__PROBLEM DETAILS__.
Filter the data below for the string "atomization" and copy each matching line.

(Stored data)
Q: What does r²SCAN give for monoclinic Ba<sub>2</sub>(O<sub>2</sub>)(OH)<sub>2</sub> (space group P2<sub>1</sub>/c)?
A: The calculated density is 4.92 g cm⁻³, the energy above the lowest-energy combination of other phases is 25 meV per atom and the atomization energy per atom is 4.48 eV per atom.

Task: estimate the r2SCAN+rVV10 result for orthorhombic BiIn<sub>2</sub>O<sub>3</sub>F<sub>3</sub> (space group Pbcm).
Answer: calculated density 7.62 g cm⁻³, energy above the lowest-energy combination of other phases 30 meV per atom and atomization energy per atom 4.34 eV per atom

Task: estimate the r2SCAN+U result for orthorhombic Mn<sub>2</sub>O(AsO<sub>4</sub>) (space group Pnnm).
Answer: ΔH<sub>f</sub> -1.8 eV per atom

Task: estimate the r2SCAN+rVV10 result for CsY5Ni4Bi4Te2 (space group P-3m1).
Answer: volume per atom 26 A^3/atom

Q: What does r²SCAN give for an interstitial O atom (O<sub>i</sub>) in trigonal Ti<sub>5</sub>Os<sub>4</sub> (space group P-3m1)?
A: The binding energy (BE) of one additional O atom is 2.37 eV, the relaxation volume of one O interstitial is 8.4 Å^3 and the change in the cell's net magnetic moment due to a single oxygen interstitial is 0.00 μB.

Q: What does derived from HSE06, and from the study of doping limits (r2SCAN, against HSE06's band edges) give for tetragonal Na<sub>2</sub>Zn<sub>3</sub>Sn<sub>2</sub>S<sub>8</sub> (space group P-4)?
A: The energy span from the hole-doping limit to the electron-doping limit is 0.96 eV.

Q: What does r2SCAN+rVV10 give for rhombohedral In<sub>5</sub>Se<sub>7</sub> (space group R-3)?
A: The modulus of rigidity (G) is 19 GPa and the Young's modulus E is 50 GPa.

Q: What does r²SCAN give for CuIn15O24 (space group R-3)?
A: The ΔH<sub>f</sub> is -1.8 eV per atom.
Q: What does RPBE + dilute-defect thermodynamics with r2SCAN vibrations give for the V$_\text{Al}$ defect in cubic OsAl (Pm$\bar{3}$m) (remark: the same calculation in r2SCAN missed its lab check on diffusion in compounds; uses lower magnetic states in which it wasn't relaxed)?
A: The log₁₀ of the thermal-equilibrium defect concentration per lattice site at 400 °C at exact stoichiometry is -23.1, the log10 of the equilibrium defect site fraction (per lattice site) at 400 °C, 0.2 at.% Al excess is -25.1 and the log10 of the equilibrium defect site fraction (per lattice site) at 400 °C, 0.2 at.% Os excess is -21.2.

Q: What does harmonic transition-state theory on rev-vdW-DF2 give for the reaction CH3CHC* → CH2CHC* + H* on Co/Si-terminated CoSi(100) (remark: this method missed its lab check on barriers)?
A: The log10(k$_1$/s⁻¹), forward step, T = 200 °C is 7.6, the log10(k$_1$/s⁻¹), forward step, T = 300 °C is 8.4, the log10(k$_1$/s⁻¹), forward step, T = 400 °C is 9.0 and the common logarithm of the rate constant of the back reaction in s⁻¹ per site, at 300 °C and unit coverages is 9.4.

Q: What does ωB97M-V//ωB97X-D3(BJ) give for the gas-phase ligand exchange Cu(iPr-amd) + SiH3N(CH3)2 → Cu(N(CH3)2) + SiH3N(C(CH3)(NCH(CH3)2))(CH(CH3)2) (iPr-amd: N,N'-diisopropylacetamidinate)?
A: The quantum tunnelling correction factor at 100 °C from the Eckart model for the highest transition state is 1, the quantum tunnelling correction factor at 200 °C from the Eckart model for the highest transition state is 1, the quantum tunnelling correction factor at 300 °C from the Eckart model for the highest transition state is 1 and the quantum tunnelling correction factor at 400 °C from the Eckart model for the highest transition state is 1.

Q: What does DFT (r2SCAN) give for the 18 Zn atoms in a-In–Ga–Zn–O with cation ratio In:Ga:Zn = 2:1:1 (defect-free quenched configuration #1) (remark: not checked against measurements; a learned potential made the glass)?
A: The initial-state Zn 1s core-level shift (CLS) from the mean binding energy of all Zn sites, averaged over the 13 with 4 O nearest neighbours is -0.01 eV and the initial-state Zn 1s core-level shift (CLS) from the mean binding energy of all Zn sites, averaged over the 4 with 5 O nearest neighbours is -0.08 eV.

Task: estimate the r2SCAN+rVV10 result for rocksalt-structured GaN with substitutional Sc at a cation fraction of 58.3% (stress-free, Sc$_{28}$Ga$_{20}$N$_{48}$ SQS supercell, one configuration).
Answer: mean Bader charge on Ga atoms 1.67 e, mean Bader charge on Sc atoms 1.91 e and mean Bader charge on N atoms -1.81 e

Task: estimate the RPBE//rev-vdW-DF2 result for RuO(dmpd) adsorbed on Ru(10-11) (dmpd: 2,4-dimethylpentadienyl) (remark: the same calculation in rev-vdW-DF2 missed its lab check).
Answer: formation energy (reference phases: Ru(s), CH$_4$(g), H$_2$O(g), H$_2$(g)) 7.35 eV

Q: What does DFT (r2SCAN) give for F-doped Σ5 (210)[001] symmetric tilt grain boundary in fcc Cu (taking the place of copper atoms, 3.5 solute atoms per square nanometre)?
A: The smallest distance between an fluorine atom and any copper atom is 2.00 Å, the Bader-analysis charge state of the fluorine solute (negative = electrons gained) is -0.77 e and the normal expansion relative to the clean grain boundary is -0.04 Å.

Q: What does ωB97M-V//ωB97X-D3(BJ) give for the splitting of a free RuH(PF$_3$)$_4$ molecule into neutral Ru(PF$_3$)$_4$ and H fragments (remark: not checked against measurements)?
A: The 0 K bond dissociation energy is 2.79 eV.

__TASK SOLUTION__.
A: The calculated density is 4.92 g cm⁻³, the energy above the lowest-energy combination of other phases is 25 meV per atom and the atomization energy per atom is 4.48 eV per atom.
Answer: calculated density 7.62 g cm⁻³, energy above the lowest-energy combination of other phases 30 meV per atom and atomization energy per atom 4.34 eV per atom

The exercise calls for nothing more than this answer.